[Task statement]: Below are the records; count how many of their lines carry "without" and give only the number.

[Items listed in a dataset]
----

Calculated properties

We ran RS-DDH on trigonal RbZnScBr<sub>6</sub> (P312, trigonal) and found that its calculated energy gap is 5.5 eV.
We ran PET-OMAD-S+D3(BJ) (machine-learned potential) on monoclinic MgZnSi<sub>2</sub>P<sub>4</sub> (Cm, monoclinic) and found that its enthalpy of formation is -0.3 eV atom⁻¹.
We ran PET-OMAD-S (machine-learned potential) on LaAuAl5 (P4/mmm) and found that its bulk modulus K is 82 GPa.
We ran EV93 on B4NAs2Sb (I-42m) (at 0.5 GPa) and found that its one-third of the trace of the high-frequency dielectric tensor is 10.82 and its n<sub>∞</sub> (orientational average) is 3.290.
When BaMgGa3 (I-4m2) is calculated with OFR2, the D(E) averaged from about 0.2 eV below to about 0.2 eV above E<sub>F</sub> is 0.352 states/eV per atom.
We ran AM05 on Heusler YPd<sub>2</sub>Sn and found that its lowest q = 0 optical phonon frequency ν<sub>opt</sub> (minus sign if imaginary) is 68.08 cm⁻¹.
When tetragonal LaHgSbO (P4/nmm, tetragonal) is calculated with LDA, the lowest q = 0 optical phonon frequency ν<sub>opt</sub> (minus sign if imaginary) is 41.96 cm⁻¹.
We ran HSE06+D3(BJ) on monoclinic PoTeCl<sub>2</sub> (C2/m, monoclinic) and found that its direction-averaged hole mass m<sub>h</sub> (harmonic mean) is 0.471 m₀, its ω<sub>max</sub>(Γ) of the simulation cell is 304.5 cm⁻¹ and its alloy formation enthalpy from the C2/m parent compounds PoCl and TeCl is -5.773 meV/atom.
When α-NaFeO2-type SrHfN<sub>2</sub> (R-3m, rhombohedral) is calculated with r2SCAN, the arithmetic mean of the Voigt and Reuss shear moduli is 124.7 GPa, the VRH Young's modulus is 300.8 GPa, the elastic stiffness coefficient c<sub>11</sub> is 345.5 GPa, the elastic stiffness coefficient c<sub>12</sub> is 86.25 GPa and the elastic stiffness coefficient c<sub>13</sub> is 74.92 GPa.
We ran HSE06 on tetragonal RbMgBi (P4/nmm, tetragonal) (ε<sub>biax</sub> = -1.5% in the (110) plane) and found that its volume is 35 Å3/atom.
When hexagonal Y<sub>2</sub>AgAuTe (P-6m2, hexagonal) is calculated with TM, the volume is 26 Å3/atom.
We ran PBEsol on Zr6Al2GaC3 (C2/m) (-1% biaxial strain in the (001) plane) and found that its lowest q = 0 optical phonon frequency ν<sub>opt</sub> (minus sign if imaginary) is 92.88 cm⁻¹.
When tetragonal Y<sub>2</sub>MoNbSi<sub>2</sub> (P-4m2, tetragonal) is calculated with HSE06, the near-E<sub>F</sub> spin polarization is -30.86 % and the maximum spin magnetic moment on a single atom is 0.282 μB.
We ran PBEsol on monoclinic TiMoGe<sub>2</sub>Si<sub>2</sub> (C2, monoclinic) and found that its enthalpy of formation is -0.5 eV atom⁻¹.
When hexagonal RuNi<sub>2</sub>Cu (P-6m2, hexagonal) (ε<sub>biax</sub> = +0.5% in the (11-20) plane) is calculated with PBEsol, the D(E) averaged from about 0.2 eV below to about 0.2 eV above E<sub>F</sub> is 1.077 states/eV per atom, the average electron speed at the Fermi level is 3.188 10⁵ m/s, the strain energy per atom is 0.758 meV/atom and the avg. in-plane stress (+ = tension) is 2.005 GPa.
When tetragonal YZn<sub>3</sub>Ga<sub>4</sub> (P4/mmm, tetragonal) is calculated with PBEsol, the enthalpy of formation is -0.3 eV atom⁻¹.
When Y2CuGa (Fm-3m) is calculated with MS-PBEl, the calculated energy gap is 0.0 eV.
We ran r2SCAN on orthorhombic NbV<sub>3</sub>Ni<sub>2</sub> (Fmm2, orthorhombic) and found that its D(E) averaged from about 0.2 eV below to about 0.2 eV above E<sub>F</sub> is 1.105 states/eV per atom.
We ran HSE06 on tetragonal MoNi<sub>2</sub>Ru (P4/mmm, tetragonal) and found that its enthalpy of formation is 0.3 eV atom⁻¹.
When L12 TiIr<sub>3</sub> (ε<sub>biax</sub> = +1% in the (001) plane) is calculated with PBEsol (remark: without LO-TO splitting), the maximum zone-center phonon frequency (no LO-TO splitting) is 215 cm⁻¹.
When tetragonal Tl<sub>4</sub>GeSb<sub>2</sub>Te (I-42m, tetragonal) is calculated with PBEsol, the volume is 36 Å3/atom.
When trigonal IrTeCl (P3m1, trigonal) is calculated with rev-vdW-DF2, the elastic stiffness coefficient c<sub>13</sub> is 22.31 GPa, the elastic stiffness coefficient c<sub>33</sub> is 29.40 GPa, the elastic stiffness coefficient c<sub>44</sub> is 14.64 GPa and the ν<sub>VRH</sub> is 0.270.
When orthorhombic RbAuS (Cmcm, orthorhombic) (cell parameters taken from CsAuS) is calculated with r2SCAN0, the calculated energy gap is 3.8 eV.
When Pb3HgS2Se2 (R3m) is calculated with LDA (remark: without LO-TO splitting), the maximum zone-center phonon frequency (no LO-TO splitting) is 224 cm⁻¹.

----

[Worked solution]: 2